* Task to carry out *
Reproduce, exactly and in full, only the lines below from the one containing "Ga<sub>0.05</sub>Al<sub>0.95</sub>As 2.24 380" through the one containing "KSbTe<sub>2</sub> 0.50 160".
☆ ☆ ☆ ☆ ☆ ☆ ☆
Estimates, from a fitted model

# ML-estimated bandgap [electron volts]; ML-estimated highest zone-center phonon frequency [cm⁻¹]
Ce0.9Y0.1O1.915 (Fm-3m) 3.20 520
SrNb<sub>0.98</sub>Zn<sub>0.02</sub>O<sub>2</sub>N 1.97 790
CdICl 4.20 210
Y<sub>1.5</sub>Bi<sub>0.5</sub>NiMnO<sub>6</sub> 1.54 670
Be<sub>2</sub>CaAl<sub>2</sub>As<sub>4</sub> 1.19 520
CuH<sub>7</sub>C<sub>2</sub>Se<sub>3</sub>NO<sub>8</sub> 2.89 3200
CuAl<sub>0.95</sub>Au<sub>0.05</sub>Br<sub>4</sub> 4.05 390
Mn<sub>0.1</sub>Zn<sub>0.9</sub>Se 2.76 250
BaCdF<sub>4</sub> 6.92 400
Cs<sub>2.85</sub>Rb<sub>0.15</sub>Fe<sub>2</sub>F<sub>9</sub> 3.71 580
Ga<sub>0.05</sub>Al<sub>0.95</sub>As 2.24 380
TbAsSe<sub>3</sub> 1.12 240
LiH<sub>3</sub>C<sub>3</sub>N<sub>3</sub>ClO<sub>2.4</sub>Se<sub>0.6</sub> (R3m, #160) 4.55 3300
Ba<sub>0.84</sub>Sr<sub>1.16</sub>ZnWO<sub>6</sub> 3.59 850
Gd₂TiZnS₆ 1.10 380
KSbTe<sub>2</sub> 0.50 160
Pb0.9Sn0.06Se0.94Te0.1 (Fm-3m) 0.18 62
ZnW<sub>0.7</sub>Mo<sub>0.3</sub>O<sub>4</sub> 3.32 930
K<sub>2</sub>Mg<sub>3</sub>Ge<sub>2</sub>S<sub>8</sub> 3.38 450
GaSe<sub>8</sub>Sn<sub>2</sub>Sr<sub>3</sub> 1.81 270
BaGd2O4 4.92 590
BaAu2Se2 2.19 220
Bi<sub>2</sub>S<sub>1.64</sub>Se<sub>1.36</sub> 0.67 250
CaMg<sub>1.2</sub>Zn<sub>0.8</sub>N<sub>2</sub> 2.58 590
Cs<sub>0.8</sub>K<sub>0.2</sub>YTe<sub>3</sub>O<sub>8</sub> (R-3, #148) 3.48 790
BaNaSbTe<sub>3</sub> 1.06 180
RbTm<sub>2</sub>Cu<sub>2.96</sub>Ag<sub>0.04</sub>Se<sub>5</sub> 1.67 220
NaSnAsS<sub>5</sub> (P2<sub>1</sub>/c, #14) 2.13 420
ZnSiSb<sub>2</sub> 1.18 350
CdAs<sub>4</sub> 0.71 270
NaGaSe<sub>2</sub> 2.93 260
Cd<sub>3</sub>Sb<sub>2</sub>S<sub>7</sub> 1.97 350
☆ ☆ ☆ ☆ ☆ ☆ ☆
* Response *
Ga<sub>0.05</sub>Al<sub>0.95</sub>As 2.24 380
TbAsSe<sub>3</sub> 1.12 240
LiH<sub>3</sub>C<sub>3</sub>N<sub>3</sub>ClO<sub>2.4</sub>Se<sub>0.6</sub> (R3m, #160) 4.55 3300
Ba<sub>0.84</sub>Sr<sub>1.16</sub>ZnWO<sub>6</sub> 3.59 850
Gd₂TiZnS₆ 1.10 380
KSbTe<sub>2</sub> 0.50 160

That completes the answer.